#### [Prompt]
Please give back word for word the lines below, from the first one through the one with "asymmetry η of 0.13.".

#### [Data records]
Calculations on a Ga atom (with a share of the trapped electrons; neighbours O at 1.82, 1.89 and 2.00 Å; nearest metal Zn at 2.39 Å; 3.39 Å from the defect) at interstitial H (charge -1; as a hydroxyl; nearest metals Ga at 2.4 Å, Zn at 2.5 Å, Zn at 2.5 Å, Zn at 2.6 Å and Zn at 3.0 Å) in amorphous gallium zinc oxide with an atomic Ga:Zn ratio of 1:5 with LAK on r2SCAN geometries (remark: such values missed their lab check; a learned potential made the glass; it may ionize in a larger cell; metals trap two of the electrons, and in HSE06 such forms are almost never as stable as charge +1; includes a lasting rearrangement of the glass; the sign means little, as η is near 1) yield a quadrupole coupling C_Q of ⁷¹Ga of 27.0 MHz and a field-gradient asymmetry η of 0.90.

With LAK on r2SCAN geometries, we obtain for a Ga atom (bonded to 5 O; to 4 O without the defect; 3.66 Å from the defect) at an O vacancy (charge +2; the missing O was bonded to 2 In, 1 Ga and 1 Zn; nearest metals Zn at 1.9 Å, Ga at 2.0 Å, In at 2.4 Å, In at 2.6 Å and Ga at 3.3 Å) in amorphous In-Ga-Zn oxide (In:Ga:Zn = 2:1:2) (remark: such values missed their lab check; a learned potential made the glass) a quadrupole coupling C_Q of ⁷¹Ga of -19.6 MHz.

With HSE06 on r2SCAN geometries, we obtain for a Ga atom (bonded to 5 O; 3.86 Å from the defect) at interstitial H (charge -1; as H on metal; nearest metals Ga at 1.5 Å, Ga at 2.7 Å, Ga at 2.9 Å, Ga at 3.1 Å and Ga at 3.4 Å) in amorphous Ga2O3 (remark: such values missed their lab check; a learned potential made the glass; usually not the lowest form at this charge) a quadrupole coupling C_Q of ⁷¹Ga of -11.0 MHz.

With r²SCAN, we obtain for a Ga atom (bonded to 4 O at 1.85 to 1.90 Å) in amorphous In-Ga-Zn-O (In:Ga:Zn = 5:1:6) (defect-free, melt-quenched sample 4) (remark: such values missed their lab check; a learned potential made the glass) a quadrupole coupling C_Q of ⁷¹Ga of 15.9 MHz and a field-gradient asymmetry η of 0.13.

Calculations on a Ga atom (bonded to 5 O; to 6 O without the defect; 2.49 Å from the defect) at an O vacancy holding one H (charge +1; as H on metal; the missing O was bonded to 1 In, 2 Ga and 1 Zn; nearest metals Ga at 1.9 Å, Zn at 2.1 Å, In at 2.3 Å, Ga at 2.5 Å and Ga at 2.9 Å) in amorphous InGaZnO4 with r²SCAN (remark: such values missed their lab check; a learned potential made the glass) yield a quadrupole coupling C_Q of ⁷¹Ga of 19.0 MHz and a field-gradient asymmetry η of 0.43.

Calculations on a Ga atom (bonded to 4 O at 1.83 to 1.87 Å) (the higher in coupling of 2 such) in amorphous indium gallium oxide with an atomic In:Ga ratio of 1:1 (defect-free, melt-quenched sample 3) with r2SCAN with semicore states (remark: such values missed their lab check; a learned potential made the glass) yield a quadrupole coupling C_Q of ⁷¹Ga of 10.6 MHz.

With HSE06 on r2SCAN geometries, we obtain for a Ga atom (bonded to 4 O; 3.14 Å from the defect) at an O vacancy holding two H (charge 0; as two H on metals; the missing O was bonded to 1 In, 1 Ga and 2 Zn; nearest metals Zn at 1.7 Å, Ga at 1.9 Å, Zn at 2.3 Å, In at 2.4 Å and Zn at 3.5 Å) in amorphous In-Ga-Zn-O (In:Ga:Zn = 1:3:2) (remark: such values missed their lab check; a learned potential made the glass) a quadrupole coupling C_Q of ⁷¹Ga of 17.7 MHz.

Calculations on a Ga atom (bonded to 4 O at 1.81 to 1.91 Å) (the lower in coupling of 2 such) in amorphous indium gallium oxide with an atomic In:Ga ratio of 2:1 (defect-free, melt-quenched sample 1) with HSE06 on r2SCAN geometries (remark: such values missed their lab check; a learned potential made the glass) yield a quadrupole coupling C_Q of ⁷¹Ga of 19.9 MHz.

Calculations on a Ga atom (with a share of the trapped electrons; neighbours O at 1.81, 1.88 and 1.89 Å; nearest metal In at 2.58 Å; 2.74 Å from the defect) at interstitial H (charge -1; as a hydroxyl; nearest metals Ga at 2.6 Å, Ga at 2.6 Å, Ga at 2.7 Å, Ga at 2.8 Å and Ga at 2.8 Å) in amorphous indium gallium oxide with an atomic In:Ga ratio of 1:5 with LAK on r2SCAN geometries (remark: such values missed their lab check; a learned potential made the glass; metals trap two of the electrons, and in HSE06 such forms are almost never as stable as charge +1; includes a lasting rearrangement of the glass) yield a quadrupole coupling C_Q of ⁷¹Ga of -21.6 MHz and a field-gradient asymmetry η of 0.72.

With HSE06 on r2SCAN geometries, we obtain for a Ga atom (bonded to 5 O at 1.89 to 2.03 Å) in amorphous In-Ga-Zn oxide (In:Ga:Zn = 2:3:1) (defect-free, quenched sample 2) (remark: such values missed their lab check; a learned potential made the glass; the sign means little, as η is near 1) a quadrupole coupling C_Q of ⁷¹Ga of 13.6 MHz.

With HSE06 on r2SCAN geometries, we obtain for a Ga atom (with a share of the trapped electrons; neighbours O at 1.82, 1.94 and 2.02 Å; nearest metal Zn at 2.34 Å; 2.41 Å from the defect) at interstitial H (charge -1; as a hydroxyl; nearest metals Ga at 2.4 Å, In at 2.7 Å, In at 2.7 Å, In at 2.8 Å and In at 2.8 Å) in amorphous In-Ga-Zn-O (In:Ga:Zn = 2:1:1) (remark: such values missed their lab check; a learned potential made the glass; metals trap two of the electrons, and in HSE06 such forms are almost never as stable as charge +1) a quadrupole coupling C_Q of ⁷¹Ga of -36.4 MHz and a field-gradient asymmetry η of 0.45.

Calculations on a Ga atom (bonded to 5 O at 1.90 to 2.00 Å) in amorphous gallium zinc oxide with an atomic Ga:Zn ratio of 5:1 (defect-free, melt-quenched sample 1) with HSE06 on r2SCAN geometries (remark: such values missed their lab check; a learned potential made the glass; the sign means little, as η is near 1) yield a quadrupole coupling C_Q of ⁷¹Ga of -16.1 MHz.

Calculations on a Ga atom (bonded to 4 O; to 5 O without the defect; 3.50 Å from the defect) at interstitial H (charge -1; as H on metal; nearest metals Zn at 1.6 Å, Ga at 1.8 Å, Ga at 2.7 Å, Ga at 3.4 Å and Ga at 3.4 Å) in amorphous In-Ga-Zn oxide (In:Ga:Zn = 1:4:1) with LAK on r2SCAN geometries (remark: such values missed their lab check; a learned potential made the glass; usually not the lowest form at this charge) yield a quadrupole coupling C_Q of ⁷¹Ga of -15.1 MHz.

Calculations on a Ga atom (bonded to 4 O; 3.81 Å from the defect) at an O vacancy holding one H (charge +1; as H on metal; the missing O was bonded to 3 In and 1 Ga; nearest metals In at 1.9 Å, In at 2.2 Å, In at 2.6 Å, Ga at 2.7 Å and In at 3.8 Å) in amorphous In-Ga-Zn-O (In:Ga:Zn = 3:2:1) with r²SCAN (remark: such values missed their lab check; a learned potential made the glass) yield a quadrupole coupling C_Q of ⁷¹Ga of -23.7 MHz and a field-gradient asymmetry η of 0.32.

Calculations on a Ga atom (bonded to 6 O; 3.55 Å from the defect) at interstitial H (charge -1; as H on metal; nearest metals Zn at 1.8 Å, In at 1.8 Å, Ga at 2.5 Å, Ga at 3.1 Å and In at 3.2 Å) in amorphous In-Ga-Zn-O (In:Ga:Zn = 2:2:1) with HSE06 on r2SCAN geometries (remark: such values missed their lab check; a learned potential made the glass; usually not the lowest form at this charge) yield a quadrupole coupling C_Q of ⁷¹Ga of -23.5 MHz.

With r²SCAN, we obtain for a Ga atom (bonded to 4 O; 3.02 Å from the defect) at interstitial H (charge +1; as a hydroxyl; nearest metals In at 2.5 Å, Ga at 2.5 Å, In at 2.6 Å, Ga at 3.0 Å and Ga at 3.0 Å) in amorphous In-Ga-Zn-O (In:Ga:Zn = 1:2:1) (remark: such values missed their lab check; a learned potential made the glass; includes a lasting rearrangement of the glass) a quadrupole coupling C_Q of ⁷¹Ga of 13.2 MHz and a field-gradient asymmetry η of 0.46.

Calculations on a Ga atom (bonded to 4 O; 3.65 Å from the defect) at an O vacancy (charge +2; the missing O was bonded to 1 Ga and 3 Zn; nearest metals Zn at 2.2 Å, Ga at 2.5 Å, Zn at 2.6 Å, Zn at 2.7 Å and Zn at 3.4 Å) in amorphous In-Ga-Zn-O (In:Ga:Zn = 1:3:6) with LAK on r2SCAN geometries (remark: such values missed their lab check; a learned potential made the glass) yield a quadrupole coupling C_Q of ⁷¹Ga of -17.7 MHz.

With HSE06 on r2SCAN geometries, we obtain for a Ga atom (bonded to 4 O; 3.60 Å from the defect) at an O vacancy holding two H (charge 0; as two H on metals; the missing O was bonded to 4 Ga; nearest metals Ga at 1.6 Å, Ga at 2.1 Å, Ga at 2.3 Å, Ga at 2.3 Å and Ga at 3.2 Å) in amorphous indium gallium oxide with an atomic In:Ga ratio of 1:2 (remark: such values missed their lab check; a learned potential made the glass) a quadrupole coupling C_Q of ⁷¹Ga of 16.5 MHz.

With LAK on r2SCAN geometries, we obtain for a Ga atom (bonded to 5 O; 3.85 Å from the defect) at an O vacancy holding two H (charge +2; as one H on metal and a hydroxyl; the missing O was bonded to 2 Ga and 2 Zn; nearest metals Ga at 1.8 Å, Zn at 2.6 Å, Zn at 2.9 Å, Ga at 3.0 Å and Zn at 3.1 Å) in amorphous gallium zinc oxide with an atomic Ga:Zn ratio of 1:1 (remark: such values missed their lab check; a learned potential made the glass; the sign means little, as η is near 1) a quadrupole coupling C_Q of ⁷¹Ga of 9.5 MHz.

With HSE06 on r2SCAN geometries, we obtain for a Ga atom (bonded to 4 O; 3.54 Å from the defect) at an O vacancy (charge +2; the missing O was bonded to 2 In and 1 Ga; nearest metals In at 2.3 Å, In at 2.4 Å, Ga at 2.6 Å, Zn at 3.4 Å and Ga at 3.5 Å) in amorphous In-Ga-Zn-O (In:Ga:Zn = 3:1:2) (remark: such values missed their lab check; a learned potential made the glass) a quadrupole coupling C_Q of ⁷¹Ga of 11.0 MHz.

With r²SCAN, we obtain for a Ga atom (bonded to 5 O; 3.94 Å from the defect) at an O vacancy (charge 0; the missing O was bonded to 2 In and 2 Ga; nearest metals Ga at 1.5 Å, Ga at 1.7 Å, In at 2.3 Å, In at 2.4 Å and Ga at 3.4 Å) in amorphous In-Ga-Zn-O (In:Ga:Zn = 4:1:1) (remark: such values missed their lab check; a learned potential made the glass; the structure isn't a minimum in HSE06) a quadrupole coupling C_Q of ⁷¹Ga of 17.2 MHz and a field-gradient asymmetry η of 0.44.

With r2SCAN with semicore states, we obtain for a Ga atom (bonded to 4 O at 1.79 to 1.95 Å) in amorphous gallium zinc oxide with an atomic Ga:Zn ratio of 2:1 (defect-free, melt-quenched sample 1) (remark: such values missed their lab check; a learned potential made the glass) a quadrupole coupling C_Q of ⁷¹Ga of 16.6 MHz.

With LAK on r2SCAN geometries, we obtain for a Ga atom (with a share of the trapped electrons; neighbours O at 1.86, 1.92 and 1.95 Å; nearest metal Zn at 2.41 Å; 3.28 Å from the defect) at interstitial H (charge -1; as a hydroxyl; nearest metals Zn at 2.3 Å, Zn at 2.3 Å, Ga at 2.5 Å, Ga at 2.8 Å and In at 3.0 Å) in amorphous In-Ga-Zn-O (In:Ga:Zn = 1:1:2) (remark: such values missed their lab check; a learned potential made the glass; metals trap two of the electrons, and in HSE06 such forms are almost never as stable as charge +1) a quadrupole coupling C_Q of ⁷¹Ga of -23.5 MHz and a field-gradient asymmetry η of 0.37.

#### [Reply to the exercise]
Calculations on a Ga atom (with a share of the trapped electrons; neighbours O at 1.82, 1.89 and 2.00 Å; nearest metal Zn at 2.39 Å; 3.39 Å from the defect) at interstitial H (charge -1; as a hydroxyl; nearest metals Ga at 2.4 Å, Zn at 2.5 Å, Zn at 2.5 Å, Zn at 2.6 Å and Zn at 3.0 Å) in amorphous gallium zinc oxide with an atomic Ga:Zn ratio of 1:5 with LAK on r2SCAN geometries (remark: such values missed their lab check; a learned potential made the glass; it may ionize in a larger cell; metals trap two of the electrons, and in HSE06 such forms are almost never as stable as charge +1; includes a lasting rearrangement of the glass; the sign means little, as η is near 1) yield a quadrupole coupling C_Q of ⁷¹Ga of 27.0 MHz and a field-gradient asymmetry η of 0.90.

With LAK on r2SCAN geometries, we obtain for a Ga atom (bonded to 5 O; to 4 O without the defect; 3.66 Å from the defect) at an O vacancy (charge +2; the missing O was bonded to 2 In, 1 Ga and 1 Zn; nearest metals Zn at 1.9 Å, Ga at 2.0 Å, In at 2.4 Å, In at 2.6 Å and Ga at 3.3 Å) in amorphous In-Ga-Zn oxide (In:Ga:Zn = 2:1:2) (remark: such values missed their lab check; a learned potential made the glass) a quadrupole coupling C_Q of ⁷¹Ga of -19.6 MHz.

With HSE06 on r2SCAN geometries, we obtain for a Ga atom (bonded to 5 O; 3.86 Å from the defect) at interstitial H (charge -1; as H on metal; nearest metals Ga at 1.5 Å, Ga at 2.7 Å, Ga at 2.9 Å, Ga at 3.1 Å and Ga at 3.4 Å) in amorphous Ga2O3 (remark: such values missed their lab check; a learned potential made the glass; usually not the lowest form at this charge) a quadrupole coupling C_Q of ⁷¹Ga of -11.0 MHz.

With r²SCAN, we obtain for a Ga atom (bonded to 4 O at 1.85 to 1.90 Å) in amorphous In-Ga-Zn-O (In:Ga:Zn = 5:1:6) (defect-free, melt-quenched sample 4) (remark: such values missed their lab check; a learned potential made the glass) a quadrupole coupling C_Q of ⁷¹Ga of 15.9 MHz and a field-gradient asymmetry η of 0.13.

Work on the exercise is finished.